WORK ITEM: Copy out again, unchanged, the listing below from the line that has "I4/mmm BaO2(001) on" through the line that has "GeO₂ (100) [P4₂/mnm]".

*** Opening DATA FOR REVIEW ***

Approximate values from a learned model for real and hypothetical materials (not simulated directly):

With ML-r²SCAN+rVV10, we obtain for YB₄(100) with a Tl₂BeF₄(001) overlayer (remark: this method failed a lab check) a work per unit area to separate the interface into two free surfaces of 1.5 J/m^2.

Calculations on BaFe₂N₂ (#72) with ML-r2SCAN meta-GGA yield a direction-averaged coefficient of linear thermal expansion (CLTE) at 300 K of 10 ppm/°C.

Calculations on a neutral Cu monovacancy (VCu) in stannite Cu₂BeSnS₄ (Cu-rich) with ML-r2SCAN meta-GGA yield a ΔEf of 0.6 eV.

With ML-r2SCAN meta-GGA, we obtain for Ir and Zn on each other's sites in Nb2Ir4Zn3 (C2/m) (charge: 0) an E_f (close antisite pair) of 0.4 eV.

Calculations on O-site N (NO) in tin(IV) selenite (Sn(SeO₃)₂) (#14) with ML-HSE06 hybrid DFT (remark: further charges may be stable) yield an acceptor level (0/-) above Ev of 2.3 eV.

With ML-r²SCAN+rVV10, we obtain for Cr₅B₃(001) with a ThN(111) overlayer (remark: this method failed a lab check) a work per unit area to separate the interface into two free surfaces of 4.4 J/m^2.

Calculations on La3BiSb2 (Pmmn) with ML-r²SCAN+rVV10 yield a B0 of 55 GPa.

With ML-r2SCAN meta-GGA, we obtain for YTi₃Sb₂ (#26) an enthalpy of formation of -0.7 eV atom⁻¹.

Neural-network predictions (not first-principles results)

AgIn₅Se₈ (001) [P4̄2m] grown on Ba₂ZrO₄ (001) [I4/mmm] / ML-r2SCAN+rVV10 with HSE06 band edges / valence offset (film less substrate) -0.07 eV
Ba₃P₁₄ (101̄) [P2₁/c] grown on Zn₂SnO₄ (001) [Imma] [spinel (100)] / ML-r2SCAN+rVV10 with HSE06 band edges / valence offset (film less substrate) 1.43 eV
F-43m ZnTe(110) on P-3m1 Rb2PtC2(10-10) / ML-r2SCAN+rVV10 with HSE06 band edges / valence offset (film less substrate) -2.00 eV
KF (100) [Fm3̄m] grown on Si₃N₄ (112̄0) [P6₃/m] / ML-r2SCAN+rVV10 with HSE06 band edges / valence offset (film less substrate) -3.52 eV
CuGaO₂ (011̄2) [R3̄m] grown on HfO₂ (001) [P4₂/nmc] / ML-r2SCAN+rVV10 with HSE06 band edges / valence offset (film less substrate) 2.90 eV
GeTe (100) [Fm3̄m] grown on InGaSb₂ (001) [P4̄m2] [zincblende (100)] / ML-r2SCAN+rVV10 with HSE06 band edges / valence offset (film less substrate) 0.02 eV
HfS₂ (0001) [P3̄m1] grown on CaTe (100) [Fm3̄m] / ML-r2SCAN+rVV10 with HSE06 band edges / valence offset (film less substrate) -1.73 eV
LaFeO₃ (100) [Pnma] grown on Rh₂O₃ (010) [Pbcn] / ML-r2SCAN+rVV10 with HSE06 band edges / valence offset (film less substrate) -0.74 eV
MgCl₂ (0001) [P3̄m1] grown on LaAlO₃ (101̄4) [R3̄c] / ML-r2SCAN+rVV10 with HSE06 band edges / valence offset (film less substrate) -1.64 eV
I4/mmm BaO2(001) on Pnma ThSe2(101) / ML-r2SCAN+rVV10 with HSE06 band edges / valence offset (film less substrate) -0.53 eV
HfO₂ (110) [Pca2₁] grown on UN₂ (110) [Fm3̄m] / ML-r2SCAN+rVV10 with HSE06 band edges / valence offset (film less substrate) -1.84 eV
Cmcm NaAlF4(010) on F-43m GaP(110) / ML-r2SCAN+rVV10 with HSE06 band edges / valence offset (film less substrate) -4.23 eV
I4/mmm Ba4As2O(001) on F-43m CdTe(110), fit 2 / ML-r2SCAN+rVV10 with HSE06 band edges / valence offset (film less substrate) 0.50 eV
GeO₂ (100) [P4₂/mnm] grown on CsPbCl₃ (110) [Pm3̄m] / ML-r2SCAN+rVV10 with HSE06 band edges / valence offset (film less substrate) -3.10 eV
RuAl₂ (001) [Fddd] grown on ZrSe₂ (0001) [P3̄m1] / ML-r2SCAN+rVV10 with HSE06 band edges / valence offset (film less substrate) 0.84 eV
KI (100) [Fm3̄m] grown on HgCdTe₂ (001) [P4̄m2] [zincblende (100)] / ML-r2SCAN+rVV10 with HSE06 band edges / valence offset (film less substrate) -1.44 eV
Cu₂O (110) [Pn3̄m] grown on CaTiO₃ (001) [Pnma], lattice match 2 / ML-r2SCAN+rVV10 with HSE06 band edges / valence offset (film less substrate) 2.59 eV
PtF₄ (010) [Fdd2] grown on ThNiSn (110) [F4̄3m] / ML-r2SCAN+rVV10 with HSE06 band edges / valence offset (film less substrate) -1.94 eV
TlSbTe₂ (101̄4) [R3̄m] grown on Ca₂Si (001) [Pnma] / ML-r2SCAN+rVV10 with HSE06 band edges / valence offset (film less substrate) -0.24 eV
Ca₄As₂O (103) [I4/mmm] grown on SnO₂ (101) [P4₂/mnm], lattice match 3 / ML-r2SCAN+rVV10 with HSE06 band edges / valence offset (film less substrate) 3.11 eV
RbSmSe₂ (0001) [R3̄m] grown on LaFeO₃ (100) [Pnma] / ML-r2SCAN+rVV10 with HSE06 band edges (remark: 4f levels left out) / valence offset (film less substrate) 2.79 eV
BeO (101̄0) [P6₃mc] grown on SrN₆ (011) [Fddd] / ML-r2SCAN+rVV10 with HSE06 band edges / valence offset (film less substrate) -1.06 eV
Sr₂Ta₂O₇ (010) [Cmcm] grown on Li₃TaO₄ (001) [C2/c] / ML-r2SCAN+rVV10 with HSE06 band edges / valence offset (film less substrate) -0.44 eV
R-3 MgTiO3(0001) on Fd-3m C(111) / ML-r2SCAN+rVV10 with HSE06 band edges / valence offset (film less substrate) 0.69 eV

*** Closing DATA FOR REVIEW ***

SOLUTION BELOW:
I4/mmm BaO2(001) on Pnma ThSe2(101) / ML-r2SCAN+rVV10 with HSE06 band edges / valence offset (film less substrate) -0.53 eV
HfO₂ (110) [Pca2₁] grown on UN₂ (110) [Fm3̄m] / ML-r2SCAN+rVV10 with HSE06 band edges / valence offset (film less substrate) -1.84 eV
Cmcm NaAlF4(010) on F-43m GaP(110) / ML-r2SCAN+rVV10 with HSE06 band edges / valence offset (film less substrate) -4.23 eV
I4/mmm Ba4As2O(001) on F-43m CdTe(110), fit 2 / ML-r2SCAN+rVV10 with HSE06 band edges / valence offset (film less substrate) 0.50 eV
GeO₂ (100) [P4₂/mnm] grown on CsPbCl₃ (110) [Pm3̄m] / ML-r2SCAN+rVV10 with HSE06 band edges / valence offset (film less substrate) -3.10 eV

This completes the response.